## THE PROBLEM
Read the records beneath this task and copy every line that contains the string "predicted".

*** Opening INFORMATION GIVEN ***

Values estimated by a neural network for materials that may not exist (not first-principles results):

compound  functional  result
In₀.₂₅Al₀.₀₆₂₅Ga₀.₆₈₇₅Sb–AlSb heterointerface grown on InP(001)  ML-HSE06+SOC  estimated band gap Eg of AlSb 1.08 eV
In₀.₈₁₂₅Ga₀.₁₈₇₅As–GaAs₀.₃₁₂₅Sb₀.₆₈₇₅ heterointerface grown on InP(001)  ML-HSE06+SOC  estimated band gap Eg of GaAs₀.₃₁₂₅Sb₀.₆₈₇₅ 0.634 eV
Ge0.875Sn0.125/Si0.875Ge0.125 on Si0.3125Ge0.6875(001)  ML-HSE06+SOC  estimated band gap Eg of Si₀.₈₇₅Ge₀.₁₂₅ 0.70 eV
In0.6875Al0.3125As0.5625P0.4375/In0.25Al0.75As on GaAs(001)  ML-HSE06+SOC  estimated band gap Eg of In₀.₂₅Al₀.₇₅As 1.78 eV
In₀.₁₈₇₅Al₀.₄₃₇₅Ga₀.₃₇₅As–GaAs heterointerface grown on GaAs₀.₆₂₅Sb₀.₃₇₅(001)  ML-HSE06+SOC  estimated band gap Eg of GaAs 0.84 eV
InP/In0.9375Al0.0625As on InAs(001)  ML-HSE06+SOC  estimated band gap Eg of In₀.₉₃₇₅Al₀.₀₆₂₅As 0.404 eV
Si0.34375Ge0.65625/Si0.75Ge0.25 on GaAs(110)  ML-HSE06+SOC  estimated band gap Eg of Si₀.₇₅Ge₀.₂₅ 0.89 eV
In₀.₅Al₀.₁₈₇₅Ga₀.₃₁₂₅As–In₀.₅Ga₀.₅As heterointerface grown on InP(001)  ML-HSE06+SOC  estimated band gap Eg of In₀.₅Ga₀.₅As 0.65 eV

*** Closing INFORMATION GIVEN ***
*** Opening INFORMATION GIVEN ***

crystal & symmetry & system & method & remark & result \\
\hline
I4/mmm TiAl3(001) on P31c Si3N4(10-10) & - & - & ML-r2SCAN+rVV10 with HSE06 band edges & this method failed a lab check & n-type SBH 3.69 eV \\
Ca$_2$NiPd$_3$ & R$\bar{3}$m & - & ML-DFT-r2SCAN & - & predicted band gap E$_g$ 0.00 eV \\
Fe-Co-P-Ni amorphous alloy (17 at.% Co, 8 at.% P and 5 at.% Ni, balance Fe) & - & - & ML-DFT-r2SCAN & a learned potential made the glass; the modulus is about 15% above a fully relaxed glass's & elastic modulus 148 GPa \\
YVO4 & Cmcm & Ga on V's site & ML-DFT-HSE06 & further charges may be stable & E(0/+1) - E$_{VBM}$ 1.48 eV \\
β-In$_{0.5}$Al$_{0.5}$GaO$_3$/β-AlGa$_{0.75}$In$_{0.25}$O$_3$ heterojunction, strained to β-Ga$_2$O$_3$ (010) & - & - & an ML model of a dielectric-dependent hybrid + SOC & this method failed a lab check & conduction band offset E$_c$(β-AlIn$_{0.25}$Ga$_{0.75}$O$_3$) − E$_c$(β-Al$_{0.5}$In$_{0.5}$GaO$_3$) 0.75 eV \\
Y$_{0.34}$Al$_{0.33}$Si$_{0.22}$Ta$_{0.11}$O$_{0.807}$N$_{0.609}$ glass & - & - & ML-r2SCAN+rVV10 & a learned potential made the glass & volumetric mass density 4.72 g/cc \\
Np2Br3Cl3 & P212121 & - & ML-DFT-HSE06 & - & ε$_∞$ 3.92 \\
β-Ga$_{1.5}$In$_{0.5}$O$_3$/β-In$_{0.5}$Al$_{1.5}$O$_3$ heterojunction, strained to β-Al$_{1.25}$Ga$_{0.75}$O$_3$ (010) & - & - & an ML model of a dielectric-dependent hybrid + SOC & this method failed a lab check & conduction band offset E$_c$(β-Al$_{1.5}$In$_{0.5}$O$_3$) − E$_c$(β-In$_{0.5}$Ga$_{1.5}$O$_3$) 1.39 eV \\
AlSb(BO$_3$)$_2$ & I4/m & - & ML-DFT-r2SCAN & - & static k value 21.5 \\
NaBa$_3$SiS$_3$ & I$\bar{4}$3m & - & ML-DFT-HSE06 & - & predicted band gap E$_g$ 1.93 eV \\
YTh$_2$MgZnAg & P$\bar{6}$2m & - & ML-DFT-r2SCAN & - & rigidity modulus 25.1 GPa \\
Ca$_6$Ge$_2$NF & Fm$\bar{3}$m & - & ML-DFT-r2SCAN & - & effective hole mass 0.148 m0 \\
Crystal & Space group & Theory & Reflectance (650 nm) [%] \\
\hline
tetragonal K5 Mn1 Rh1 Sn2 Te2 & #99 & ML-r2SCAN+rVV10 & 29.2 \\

*** Closing INFORMATION GIVEN ***
*** Opening INFORMATION GIVEN ***

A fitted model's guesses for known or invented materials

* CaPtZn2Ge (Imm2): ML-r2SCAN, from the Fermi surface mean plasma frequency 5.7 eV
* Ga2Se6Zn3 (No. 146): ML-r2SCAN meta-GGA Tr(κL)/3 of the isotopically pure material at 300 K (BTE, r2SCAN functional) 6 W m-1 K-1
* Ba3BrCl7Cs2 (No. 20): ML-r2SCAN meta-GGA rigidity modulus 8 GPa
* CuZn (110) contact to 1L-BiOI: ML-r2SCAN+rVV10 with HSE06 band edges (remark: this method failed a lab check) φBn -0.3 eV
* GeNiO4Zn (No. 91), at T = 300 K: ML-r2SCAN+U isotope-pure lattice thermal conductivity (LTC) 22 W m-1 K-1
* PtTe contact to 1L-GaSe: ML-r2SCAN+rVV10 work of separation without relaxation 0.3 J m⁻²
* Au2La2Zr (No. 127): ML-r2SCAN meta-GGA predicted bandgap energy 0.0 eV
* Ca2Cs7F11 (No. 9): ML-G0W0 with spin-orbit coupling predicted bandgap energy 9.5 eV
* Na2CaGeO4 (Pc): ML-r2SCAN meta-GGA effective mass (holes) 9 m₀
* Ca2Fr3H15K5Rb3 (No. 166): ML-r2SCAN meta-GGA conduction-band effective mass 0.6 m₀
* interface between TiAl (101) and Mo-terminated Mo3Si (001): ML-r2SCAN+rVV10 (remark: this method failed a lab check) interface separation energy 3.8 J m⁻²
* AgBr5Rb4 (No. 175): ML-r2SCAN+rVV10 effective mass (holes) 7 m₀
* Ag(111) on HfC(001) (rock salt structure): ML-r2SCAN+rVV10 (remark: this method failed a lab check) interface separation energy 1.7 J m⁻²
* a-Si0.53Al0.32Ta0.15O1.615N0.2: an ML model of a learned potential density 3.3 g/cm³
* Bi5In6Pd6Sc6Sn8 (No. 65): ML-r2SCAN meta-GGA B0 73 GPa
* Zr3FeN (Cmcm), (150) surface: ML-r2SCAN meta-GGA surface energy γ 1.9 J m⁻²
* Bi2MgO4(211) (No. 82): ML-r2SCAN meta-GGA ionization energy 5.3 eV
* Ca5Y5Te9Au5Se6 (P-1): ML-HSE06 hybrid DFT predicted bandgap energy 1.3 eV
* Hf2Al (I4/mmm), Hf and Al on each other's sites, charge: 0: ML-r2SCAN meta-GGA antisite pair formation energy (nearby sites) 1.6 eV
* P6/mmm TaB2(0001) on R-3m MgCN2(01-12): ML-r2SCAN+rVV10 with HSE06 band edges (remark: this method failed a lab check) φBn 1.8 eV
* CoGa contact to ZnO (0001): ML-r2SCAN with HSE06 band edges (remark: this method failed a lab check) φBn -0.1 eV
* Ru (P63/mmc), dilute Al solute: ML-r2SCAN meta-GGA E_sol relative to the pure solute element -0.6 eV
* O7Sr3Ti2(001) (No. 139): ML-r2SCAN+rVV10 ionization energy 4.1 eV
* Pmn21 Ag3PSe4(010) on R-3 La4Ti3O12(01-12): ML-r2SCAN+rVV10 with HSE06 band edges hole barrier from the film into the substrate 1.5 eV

*** Closing INFORMATION GIVEN ***

## EXERCISE RESULT
Ca$_2$NiPd$_3$ & R$\bar{3}$m & - & ML-DFT-r2SCAN & - & predicted band gap E$_g$ 0.00 eV \\
NaBa$_3$SiS$_3$ & I$\bar{4}$3m & - & ML-DFT-HSE06 & - & predicted band gap E$_g$ 1.93 eV \\
* Au2La2Zr (No. 127): ML-r2SCAN meta-GGA predicted bandgap energy 0.0 eV
* Ca2Cs7F11 (No. 9): ML-G0W0 with spin-orbit coupling predicted bandgap energy 9.5 eV
* Ca5Y5Te9Au5Se6 (P-1): ML-HSE06 hybrid DFT predicted bandgap energy 1.3 eV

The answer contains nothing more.